TASK BRIEF -
Your answer should consist only of the lines below from the one with "Pd4 Sn3 Sr2" through the one with "Ga1 Li1 Zn3", copied exactly.

Stored data -
* * * * * * *
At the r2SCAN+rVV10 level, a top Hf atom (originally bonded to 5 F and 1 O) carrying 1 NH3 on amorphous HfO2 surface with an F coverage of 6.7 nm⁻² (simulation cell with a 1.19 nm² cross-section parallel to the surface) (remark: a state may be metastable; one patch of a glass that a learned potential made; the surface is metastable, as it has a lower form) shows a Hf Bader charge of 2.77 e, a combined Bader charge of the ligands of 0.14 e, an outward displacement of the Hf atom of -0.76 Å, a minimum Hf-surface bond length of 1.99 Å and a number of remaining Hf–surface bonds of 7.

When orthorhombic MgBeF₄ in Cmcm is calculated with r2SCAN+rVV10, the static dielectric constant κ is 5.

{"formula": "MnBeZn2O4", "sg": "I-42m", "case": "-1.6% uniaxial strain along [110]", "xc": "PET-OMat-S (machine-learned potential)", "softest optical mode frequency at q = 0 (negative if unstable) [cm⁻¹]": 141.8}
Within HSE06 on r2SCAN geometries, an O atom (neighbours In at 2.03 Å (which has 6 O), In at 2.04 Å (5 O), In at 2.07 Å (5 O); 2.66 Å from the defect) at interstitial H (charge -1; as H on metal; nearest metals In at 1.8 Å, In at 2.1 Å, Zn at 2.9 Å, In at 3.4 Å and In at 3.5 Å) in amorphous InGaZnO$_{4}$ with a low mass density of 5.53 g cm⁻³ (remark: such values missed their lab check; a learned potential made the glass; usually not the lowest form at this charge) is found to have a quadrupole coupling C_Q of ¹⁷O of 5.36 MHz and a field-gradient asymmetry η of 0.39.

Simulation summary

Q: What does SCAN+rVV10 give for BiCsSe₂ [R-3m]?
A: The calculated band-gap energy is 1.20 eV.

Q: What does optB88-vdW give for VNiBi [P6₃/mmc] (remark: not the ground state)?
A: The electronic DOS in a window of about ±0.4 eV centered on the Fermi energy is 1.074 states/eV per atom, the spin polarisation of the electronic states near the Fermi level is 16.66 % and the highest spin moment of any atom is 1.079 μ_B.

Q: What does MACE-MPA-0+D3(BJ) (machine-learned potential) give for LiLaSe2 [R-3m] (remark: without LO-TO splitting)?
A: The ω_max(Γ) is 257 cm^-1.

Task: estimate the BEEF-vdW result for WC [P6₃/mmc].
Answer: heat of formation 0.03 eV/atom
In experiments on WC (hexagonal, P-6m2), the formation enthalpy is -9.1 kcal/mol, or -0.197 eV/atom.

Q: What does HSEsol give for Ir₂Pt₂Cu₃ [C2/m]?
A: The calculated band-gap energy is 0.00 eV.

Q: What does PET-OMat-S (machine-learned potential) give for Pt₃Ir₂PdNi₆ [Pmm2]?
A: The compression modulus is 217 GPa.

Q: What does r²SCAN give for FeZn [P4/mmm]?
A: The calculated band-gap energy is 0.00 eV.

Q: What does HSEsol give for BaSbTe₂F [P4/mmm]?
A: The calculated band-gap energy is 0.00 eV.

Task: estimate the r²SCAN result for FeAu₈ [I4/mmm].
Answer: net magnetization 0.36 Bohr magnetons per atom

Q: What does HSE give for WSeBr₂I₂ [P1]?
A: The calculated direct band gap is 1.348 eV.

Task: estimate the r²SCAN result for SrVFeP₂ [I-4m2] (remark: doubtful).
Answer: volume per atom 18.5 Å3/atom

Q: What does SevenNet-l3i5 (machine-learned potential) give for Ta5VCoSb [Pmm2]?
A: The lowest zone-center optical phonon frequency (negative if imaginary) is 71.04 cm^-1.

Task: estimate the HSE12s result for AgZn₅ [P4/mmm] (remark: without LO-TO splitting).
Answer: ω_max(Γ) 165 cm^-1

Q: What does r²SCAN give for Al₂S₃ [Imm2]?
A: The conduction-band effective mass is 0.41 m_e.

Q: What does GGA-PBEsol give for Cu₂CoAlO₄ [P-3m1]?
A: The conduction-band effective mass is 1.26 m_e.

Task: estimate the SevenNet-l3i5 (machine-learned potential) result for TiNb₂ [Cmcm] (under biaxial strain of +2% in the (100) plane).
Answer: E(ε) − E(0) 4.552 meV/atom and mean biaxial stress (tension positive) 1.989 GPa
* * * * * * *
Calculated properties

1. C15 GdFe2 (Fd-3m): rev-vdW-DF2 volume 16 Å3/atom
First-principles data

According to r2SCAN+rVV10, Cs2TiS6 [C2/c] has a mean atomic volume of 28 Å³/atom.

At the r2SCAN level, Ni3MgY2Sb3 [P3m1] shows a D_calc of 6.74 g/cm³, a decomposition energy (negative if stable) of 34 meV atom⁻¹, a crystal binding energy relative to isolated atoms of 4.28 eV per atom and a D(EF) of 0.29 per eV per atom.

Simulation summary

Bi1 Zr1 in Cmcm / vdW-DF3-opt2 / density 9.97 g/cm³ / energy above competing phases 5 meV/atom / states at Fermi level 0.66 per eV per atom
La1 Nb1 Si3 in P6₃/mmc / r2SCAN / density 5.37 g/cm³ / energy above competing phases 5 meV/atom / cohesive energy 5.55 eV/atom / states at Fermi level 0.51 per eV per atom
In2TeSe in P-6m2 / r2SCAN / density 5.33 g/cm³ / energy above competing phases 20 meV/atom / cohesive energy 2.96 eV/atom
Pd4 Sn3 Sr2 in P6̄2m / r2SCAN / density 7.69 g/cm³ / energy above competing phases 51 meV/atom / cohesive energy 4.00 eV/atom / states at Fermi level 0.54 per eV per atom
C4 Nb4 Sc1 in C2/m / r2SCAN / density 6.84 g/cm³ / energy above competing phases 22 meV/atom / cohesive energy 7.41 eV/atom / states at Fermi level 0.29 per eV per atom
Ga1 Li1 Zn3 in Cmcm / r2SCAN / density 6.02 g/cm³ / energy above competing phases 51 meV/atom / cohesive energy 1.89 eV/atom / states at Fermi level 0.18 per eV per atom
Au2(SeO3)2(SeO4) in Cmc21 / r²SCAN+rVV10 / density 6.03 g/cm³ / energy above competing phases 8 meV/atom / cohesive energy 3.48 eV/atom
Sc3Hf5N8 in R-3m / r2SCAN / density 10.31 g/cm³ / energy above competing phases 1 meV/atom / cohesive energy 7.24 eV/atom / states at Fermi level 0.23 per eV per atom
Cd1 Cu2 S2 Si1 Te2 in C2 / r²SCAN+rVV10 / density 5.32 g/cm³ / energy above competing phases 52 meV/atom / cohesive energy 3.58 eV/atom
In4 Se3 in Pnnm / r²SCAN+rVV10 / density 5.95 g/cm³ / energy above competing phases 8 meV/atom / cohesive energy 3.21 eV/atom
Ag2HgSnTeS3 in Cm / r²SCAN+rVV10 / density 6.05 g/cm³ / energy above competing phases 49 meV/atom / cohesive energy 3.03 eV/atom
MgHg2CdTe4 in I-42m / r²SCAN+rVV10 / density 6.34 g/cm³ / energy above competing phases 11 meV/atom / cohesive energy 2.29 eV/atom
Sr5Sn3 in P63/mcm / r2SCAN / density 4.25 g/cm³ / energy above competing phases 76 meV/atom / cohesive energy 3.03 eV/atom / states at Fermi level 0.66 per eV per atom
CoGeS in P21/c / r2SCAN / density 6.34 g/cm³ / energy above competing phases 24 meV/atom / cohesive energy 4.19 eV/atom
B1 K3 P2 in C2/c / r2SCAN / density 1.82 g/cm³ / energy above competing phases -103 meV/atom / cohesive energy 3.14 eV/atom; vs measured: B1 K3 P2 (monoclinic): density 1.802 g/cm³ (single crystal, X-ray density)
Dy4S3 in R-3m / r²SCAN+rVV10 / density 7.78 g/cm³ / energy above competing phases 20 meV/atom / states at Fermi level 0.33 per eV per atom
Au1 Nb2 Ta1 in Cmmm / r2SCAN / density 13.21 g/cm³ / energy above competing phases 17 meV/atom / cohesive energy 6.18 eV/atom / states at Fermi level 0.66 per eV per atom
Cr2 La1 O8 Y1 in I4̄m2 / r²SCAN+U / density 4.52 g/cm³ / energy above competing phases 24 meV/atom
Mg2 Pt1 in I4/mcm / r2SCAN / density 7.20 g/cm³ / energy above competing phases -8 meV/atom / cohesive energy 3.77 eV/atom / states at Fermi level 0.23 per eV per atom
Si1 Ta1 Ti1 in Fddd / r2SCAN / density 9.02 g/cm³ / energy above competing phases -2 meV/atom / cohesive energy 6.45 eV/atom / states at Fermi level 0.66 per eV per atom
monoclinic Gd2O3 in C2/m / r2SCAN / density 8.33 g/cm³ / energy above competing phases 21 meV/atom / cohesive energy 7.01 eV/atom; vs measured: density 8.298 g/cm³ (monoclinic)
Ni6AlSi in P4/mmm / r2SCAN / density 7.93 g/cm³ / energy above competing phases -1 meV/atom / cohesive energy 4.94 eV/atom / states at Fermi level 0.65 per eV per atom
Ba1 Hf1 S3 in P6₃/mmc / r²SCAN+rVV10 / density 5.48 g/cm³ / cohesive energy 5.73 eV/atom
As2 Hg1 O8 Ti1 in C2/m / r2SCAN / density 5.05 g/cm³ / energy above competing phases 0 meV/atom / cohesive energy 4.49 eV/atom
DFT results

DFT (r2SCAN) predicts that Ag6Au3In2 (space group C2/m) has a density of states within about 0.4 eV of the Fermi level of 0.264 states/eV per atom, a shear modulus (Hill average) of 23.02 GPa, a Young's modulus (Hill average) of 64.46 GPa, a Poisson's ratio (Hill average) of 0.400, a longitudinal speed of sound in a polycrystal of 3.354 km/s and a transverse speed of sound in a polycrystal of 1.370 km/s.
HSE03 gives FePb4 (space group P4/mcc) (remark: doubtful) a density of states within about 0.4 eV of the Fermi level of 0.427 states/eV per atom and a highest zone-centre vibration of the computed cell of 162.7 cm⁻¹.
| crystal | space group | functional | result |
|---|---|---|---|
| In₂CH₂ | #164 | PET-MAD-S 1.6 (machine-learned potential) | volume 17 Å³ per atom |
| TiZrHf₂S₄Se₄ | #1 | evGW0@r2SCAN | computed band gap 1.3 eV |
* * * * * * *
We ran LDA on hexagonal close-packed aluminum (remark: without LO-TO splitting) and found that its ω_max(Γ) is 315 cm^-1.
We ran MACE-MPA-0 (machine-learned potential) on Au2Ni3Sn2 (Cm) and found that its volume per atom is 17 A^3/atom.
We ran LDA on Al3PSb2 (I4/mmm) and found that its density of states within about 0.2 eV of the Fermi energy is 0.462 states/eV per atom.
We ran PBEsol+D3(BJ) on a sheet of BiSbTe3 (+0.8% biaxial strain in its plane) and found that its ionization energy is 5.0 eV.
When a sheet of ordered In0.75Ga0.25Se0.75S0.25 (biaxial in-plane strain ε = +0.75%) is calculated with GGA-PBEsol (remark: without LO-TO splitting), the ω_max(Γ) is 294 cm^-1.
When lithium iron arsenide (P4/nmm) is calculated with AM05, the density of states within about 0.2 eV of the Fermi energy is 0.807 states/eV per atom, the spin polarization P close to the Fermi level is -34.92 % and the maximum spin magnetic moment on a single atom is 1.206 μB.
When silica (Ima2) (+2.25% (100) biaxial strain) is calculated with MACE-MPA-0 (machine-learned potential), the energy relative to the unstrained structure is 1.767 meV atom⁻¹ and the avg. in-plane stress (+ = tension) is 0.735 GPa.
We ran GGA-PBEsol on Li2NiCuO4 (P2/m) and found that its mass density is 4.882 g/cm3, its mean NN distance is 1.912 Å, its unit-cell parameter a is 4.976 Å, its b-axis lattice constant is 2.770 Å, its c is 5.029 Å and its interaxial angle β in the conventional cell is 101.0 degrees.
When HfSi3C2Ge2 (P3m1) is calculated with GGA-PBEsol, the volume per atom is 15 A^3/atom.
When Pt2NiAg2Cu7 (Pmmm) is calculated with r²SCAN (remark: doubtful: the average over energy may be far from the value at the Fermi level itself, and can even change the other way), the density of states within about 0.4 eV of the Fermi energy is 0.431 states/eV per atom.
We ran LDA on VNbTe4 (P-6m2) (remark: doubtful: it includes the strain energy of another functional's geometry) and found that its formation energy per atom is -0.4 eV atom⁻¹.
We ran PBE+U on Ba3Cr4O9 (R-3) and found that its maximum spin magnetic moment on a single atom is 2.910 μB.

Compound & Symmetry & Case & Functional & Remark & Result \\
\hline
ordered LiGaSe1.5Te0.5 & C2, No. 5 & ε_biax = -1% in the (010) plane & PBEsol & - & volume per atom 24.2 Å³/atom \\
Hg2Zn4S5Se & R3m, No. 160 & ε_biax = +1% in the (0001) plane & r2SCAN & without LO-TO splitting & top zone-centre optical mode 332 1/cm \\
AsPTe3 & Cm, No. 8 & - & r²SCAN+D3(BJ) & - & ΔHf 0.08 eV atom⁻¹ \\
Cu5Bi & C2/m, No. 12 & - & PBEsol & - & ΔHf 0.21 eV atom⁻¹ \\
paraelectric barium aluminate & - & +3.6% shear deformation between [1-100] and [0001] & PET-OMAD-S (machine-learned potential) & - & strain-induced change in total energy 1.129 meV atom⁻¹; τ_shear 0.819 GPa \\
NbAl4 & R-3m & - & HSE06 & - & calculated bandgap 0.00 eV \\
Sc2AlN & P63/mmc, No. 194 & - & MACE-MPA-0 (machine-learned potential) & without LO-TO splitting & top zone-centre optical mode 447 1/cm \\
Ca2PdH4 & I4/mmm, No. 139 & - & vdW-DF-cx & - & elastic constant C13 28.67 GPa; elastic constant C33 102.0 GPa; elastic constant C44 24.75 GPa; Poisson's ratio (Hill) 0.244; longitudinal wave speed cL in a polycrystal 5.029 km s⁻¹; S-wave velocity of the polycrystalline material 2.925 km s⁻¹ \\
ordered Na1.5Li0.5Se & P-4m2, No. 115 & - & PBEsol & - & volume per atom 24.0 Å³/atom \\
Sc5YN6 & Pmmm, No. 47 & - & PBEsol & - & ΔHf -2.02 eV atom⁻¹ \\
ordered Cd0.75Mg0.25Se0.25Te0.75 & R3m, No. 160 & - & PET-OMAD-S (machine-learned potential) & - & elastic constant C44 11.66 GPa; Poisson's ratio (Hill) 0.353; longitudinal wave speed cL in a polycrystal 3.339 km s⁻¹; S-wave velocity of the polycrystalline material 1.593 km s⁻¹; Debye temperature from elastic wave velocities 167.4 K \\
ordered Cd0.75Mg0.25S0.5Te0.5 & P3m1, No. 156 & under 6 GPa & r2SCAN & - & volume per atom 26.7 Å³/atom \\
* * * * * * *
RESPONSE FOR THIS EXERCISE -
Pd4 Sn3 Sr2 in P6̄2m / r2SCAN / density 7.69 g/cm³ / energy above competing phases 51 meV/atom / cohesive energy 4.00 eV/atom / states at Fermi level 0.54 per eV per atom
C4 Nb4 Sc1 in C2/m / r2SCAN / density 6.84 g/cm³ / energy above competing phases 22 meV/atom / cohesive energy 7.41 eV/atom / states at Fermi level 0.29 per eV per atom
Ga1 Li1 Zn3 in Cmcm / r2SCAN / density 6.02 g/cm³ / energy above competing phases 51 meV/atom / cohesive energy 1.89 eV/atom / states at Fermi level 0.18 per eV per atom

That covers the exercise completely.